-- Work required --
Could you copy out all the lines in the material below where the word "rhombohedral" occurs?
****************
- orthorhombic Sc2CuSn6 [Cmmm, No. 65]: r²SCAN absorption cross section per particle volume (C_abs/V) for a small sphere immersed in water, 400 to 700 nm 11 μm²/μm³, absorption cross section per particle volume (C_abs/V) for a small sphere immersed in water, 700 to 1350 nm 3.3 μm²/μm³
- orthorhombic FrZnSbTe3 [Cmcm, No. 63]: r2SCAN+rVV10 absorption cross section per particle volume (C_abs/V) for a small sphere immersed in water, 400 to 700 nm 12 μm²/μm³, absorption cross section per particle volume (C_abs/V) for a small sphere immersed in water, 700 to 1350 nm 2.4 μm²/μm³
- orthorhombic Mg2Pd5Sb [Pbam, No. 55]: r²SCAN absorption cross section per particle volume (C_abs/V) for a small sphere immersed in water, 400 to 700 nm 20 μm²/μm³, absorption cross section per particle volume (C_abs/V) for a small sphere immersed in water, 700 to 1350 nm 4.9 μm²/μm³
- orthorhombic ZrTa2N4 [Cmcm, No. 63]: r²SCAN absorption cross section per particle volume (C_abs/V) for a small sphere immersed in water, 400 to 700 nm 15 μm²/μm³, absorption cross section per particle volume (C_abs/V) for a small sphere immersed in water, 700 to 1350 nm 10 μm²/μm³
- rhombohedral Sc4RhCu2Al [R-3m, No. 166]: r²SCAN absorption cross section per particle volume (C_abs/V) for a small sphere immersed in water, 400 to 700 nm 20 μm²/μm³, absorption cross section per particle volume (C_abs/V) for a small sphere immersed in water, 700 to 1350 nm 7.3 μm²/μm³
- rhombohedral BaPd2PtIn4 [R-3m, No. 166]: r²SCAN absorption cross section per particle volume (C_abs/V) for a small sphere immersed in water, 400 to 700 nm 27 μm²/μm³, absorption cross section per particle volume (C_abs/V) for a small sphere immersed in water, 700 to 1350 nm 4.6 μm²/μm³
- orthorhombic La4Ni3Ru [Pmm2, No. 25]: r²SCAN absorption cross section per particle volume (C_abs/V) for a small sphere immersed in water, 400 to 700 nm 13 μm²/μm³, absorption cross section per particle volume (C_abs/V) for a small sphere immersed in water, 700 to 1350 nm 4.1 μm²/μm³
- tetragonal HfTi4Zn [P4/mmm, No. 123]: r²SCAN absorption cross section per particle volume (C_abs/V) for a small sphere immersed in water, 400 to 700 nm 16 μm²/μm³, absorption cross section per particle volume (C_abs/V) for a small sphere immersed in water, 700 to 1350 nm 4.7 μm²/μm³
- tetragonal ZrTa4Ir5 [P4/mmm, No. 123]: r²SCAN absorption cross section per particle volume (C_abs/V) for a small sphere immersed in water, 400 to 700 nm 8.7 μm²/μm³, absorption cross section per particle volume (C_abs/V) for a small sphere immersed in water, 700 to 1350 nm 8.3 μm²/μm³
- orthorhombic La2PtCu5 [Cmcm, No. 63]: r²SCAN absorption cross section per particle volume (C_abs/V) for a small sphere immersed in water, 400 to 700 nm 20 μm²/μm³, absorption cross section per particle volume (C_abs/V) for a small sphere immersed in water, 700 to 1350 nm 5.1 μm²/μm³
- orthorhombic Mg6InSn5 [Immm, No. 71]: r²SCAN absorption cross section per particle volume (C_abs/V) for a small sphere immersed in water, 400 to 700 nm 9.1 μm²/μm³, absorption cross section per particle volume (C_abs/V) for a small sphere immersed in water, 700 to 1350 nm 3.4 μm²/μm³
- tetragonal CaMgBi [I4/mmm, No. 139]: r2SCAN+rVV10 absorption cross section per particle volume (C_abs/V) for a small sphere immersed in water, 400 to 700 nm 10 μm²/μm³, absorption cross section per particle volume (C_abs/V) for a small sphere immersed in water, 700 to 1350 nm 2.8 μm²/μm³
****************
-- Result of the exercise --
- rhombohedral Sc4RhCu2Al [R-3m, No. 166]: r²SCAN absorption cross section per particle volume (C_abs/V) for a small sphere immersed in water, 400 to 700 nm 20 μm²/μm³, absorption cross section per particle volume (C_abs/V) for a small sphere immersed in water, 700 to 1350 nm 7.3 μm²/μm³
- rhombohedral BaPd2PtIn4 [R-3m, No. 166]: r²SCAN absorption cross section per particle volume (C_abs/V) for a small sphere immersed in water, 400 to 700 nm 27 μm²/μm³, absorption cross section per particle volume (C_abs/V) for a small sphere immersed in water, 700 to 1350 nm 4.6 μm²/μm³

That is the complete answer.